Your job is to set down the stretch of entries that opens with the line containing "Al2 Ga1 Sr6" and closes with the line containing "crystalline HfNbN2 on". Keep both end lines, copy each exactly, and add nothing.

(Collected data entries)
____________

a Pd (100)/KPrS2 (10-14) junction was studied in ML-r2SCAN+rVV10 (remark: this method failed a lab check), where its work of separation W_sep equals 1.68 J m⁻².
Within ML-r2SCAN+rVV10, BL InSiS3 (remark: this method failed a lab check) is found to have an ideal work of separation of 0.242 J m⁻².
The point defect Mg_{Ho} in Ho1 O4 Ta1 (space group C2/m, no. 12) (in the growth that favours it most) was studied in ML-r2SCAN with HSE06 band edges (remark: further charges may be stable), where its formation energy ΔEf with the Fermi level at the center of the bandgap equals 0.72 eV.
Within ML-HSE06+SOC, the ZnxCd1−xSe (x = 0.5625)–ZnxCd1−xS (x = 0.3125) heterointerface (substrate: Zn0.5625Mg0.4375S(001)) (remark: this method failed a lab check) is found to have a conduction band offset of Zn0.3125Cd0.6875S with respect to Zn0.5625Cd0.4375Se of -0.16 eV.
K1 Np4 O12 (space group Fmmm, no. 69) was studied in ML-HSE06, where its estimated band-gap energy equals 1.82 eV.
Mg6 Se8 Si1 (space group R-3, no. 148) was studied in ML-r2SCAN+rVV10, where its shear modulus G equals 29.9 GPa.
Within ML-r²SCAN, Ga3 Sc4 Sn1 (space group Imm2, no. 44) is found to have an estimated band-gap energy of 0.00 eV.
Pmmn Cu3Al(100) on P212121 GeF2(101) was studied in ML-r2SCAN+rVV10 with HSE06 band edges (remark: this method failed a lab check), where its Schottky barrier to the conduction band equals 2.35 eV.
Within ML-r²SCAN, Ba1 In2 Y1 (space group Fm-3m, no. 225) is found to have a shear modulus G of 18.3 GPa.
The Sr_P–P_Sr double antisite in O7 P2 Pd1 Sr1 (space group Imma, no. 74) (charge: 0) was studied in ML-r2SCAN+U, where its swap energy ΔE_swap for two nearby atoms equals 6.09 eV.
Within ML-r2SCAN+U, Ag1 Cu2 Hf1 O11 Ta3 (space group P1, no. 1) (remark: without LO-TO splitting) is found to have a highest phonon wavenumber at q = 0 (without LO–TO splitting) of 903 cm⁻¹.
Within ML-r2SCAN+rVV10, a-B–C–N–H (57 at.% B, 14 at.% C, 21 at.% N and 8 at.% H, 2.726 g/cc) (remark: a learned potential made the glass) is found to have an elastic modulus (E) of 426 GPa.
Al2 Ga1 Sr6 (space group Immm, no. 71) was studied in ML-r²SCAN, where its bulk modulus equals 21.3 GPa.
Within an ML model of a learned potential, a-Si0.87Al0.13O1.935 is found to have a density of 2.22 g/cc.
Within ML-r²SCAN, Bi1 H2 In1 S4 (space group P63, no. 173) is found to have a hole effective mass of 1.42 mₑ.
crystalline HfNbN2 on amorphous SiO2 was studied in ML-r²SCAN (remark: a learned potential made the glass; this method failed a lab check), where its eWF equals 4.70 eV.
Al2GeO5 (space group Pmmn) was studied in ML-r²SCAN, where its ε_elec from r2SCAN equals 3.01.
Within ML-r2SCAN+rVV10, a-Sn0.7In0.18W0.12O2.03 (remark: a learned potential made the glass) is found to have a formation energy per atom of -1.81 eV/atom.
Within ML-r2SCAN+rVV10 with HSE06 band edges, 1L MoSe2/1T-TaSe2 (remark: this method failed a lab check) is found to have a Schottky barrier to the conduction band of 1.13 eV.
Within ML-r2SCAN+rVV10 with HSE06 band edges, cubic La (111)/MoO3 (100) (remark: this method failed a lab check) is found to have a Schottky barrier to the conduction band of 0.16 eV.
Within an ML model of a dielectric-dependent hybrid+SOC, the KTaO3–SrZrxTi1−xO3 (x = 0.5) heterointerface (substrate: BaTiO3(001)) (remark: this method failed a lab check) is found to have a conduction band offset of SrZr0.5Ti0.5O3 with respect to KTaO3 of 0.80 eV.
Within ML-r²SCAN, Ge1 O5 Y2 (space group Pnma, no. 62) is found to have an electronic part of the relative permittivity (εel) of 3.81.
Within ML-r2SCAN+rVV10, Rb5Cd5Bi3As2Cl30 (space group P312) is found to have an estimated band-gap energy of 3.48 eV.
a-Co28Cu24Ni10Zr38 was studied in ML-r²SCAN (remark: a learned potential made the glass), where its formation energy per atom equals -0.10 eV/atom.
Within ML-r2SCAN+rVV10, the (111) surface of TlLaSe2 (space group Fd-3m) (from the bulk band edges) is found to have an ionisation energy of 4.23 eV.
Within ML-r2SCAN+U, Ba4 Bi1 O15 Sc1 Ti4 (space group Cmmm, no. 65) is found to have a hole effective mass of 1.99 mₑ.
B2 Mg1 Nb2 Ru5 (space group P4/mbm, no. 127) was studied in ML-r²SCAN, where its plasma energy ħω_p equals 3.53 eV.
Within ML-r²SCAN, a-Al0.44La0.3Hf0.26O1.63 (remark: a learned potential made the glass) is found to have a static dielectric constant of 16.4.
Within ML-r2SCAN+rVV10, the Hf-ended HfB2 (0001)–Mg (0001) interface (remark: this method failed a lab check) is found to have a work of separation W_sep of 2.65 J m⁻².
Within ML-r2SCAN+U, F6 Fe1 Li1 Mn1 (space group P321, no. 150) (remark: without LO-TO splitting) is found to have a highest phonon wavenumber at q = 0 (without LO–TO splitting) of 560 cm⁻¹.
Within ML-r2SCAN on a learned potential's paths, oxygen vacancy (V_{O}) diffusion in O16 Ru7 Ti1 (space group Immm, no. 71) (path: the easiest) is found to have an E_mig of 1.40 eV.
a film of crystalline MoWC2 on HfO2, interfacial oxygen 4.5 nm⁻² was studied in ML-r²SCAN (remark: a learned potential made the glass; this method failed a lab check), where its eWF equals 4.55 eV.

____________

» **Answer box**
Al2 Ga1 Sr6 (space group Immm, no. 71) was studied in ML-r²SCAN, where its bulk modulus equals 21.3 GPa.
Within an ML model of a learned potential, a-Si0.87Al0.13O1.935 is found to have a density of 2.22 g/cc.
Within ML-r²SCAN, Bi1 H2 In1 S4 (space group P63, no. 173) is found to have a hole effective mass of 1.42 mₑ.
crystalline HfNbN2 on amorphous SiO2 was studied in ML-r²SCAN (remark: a learned potential made the glass; this method failed a lab check), where its eWF equals 4.70 eV.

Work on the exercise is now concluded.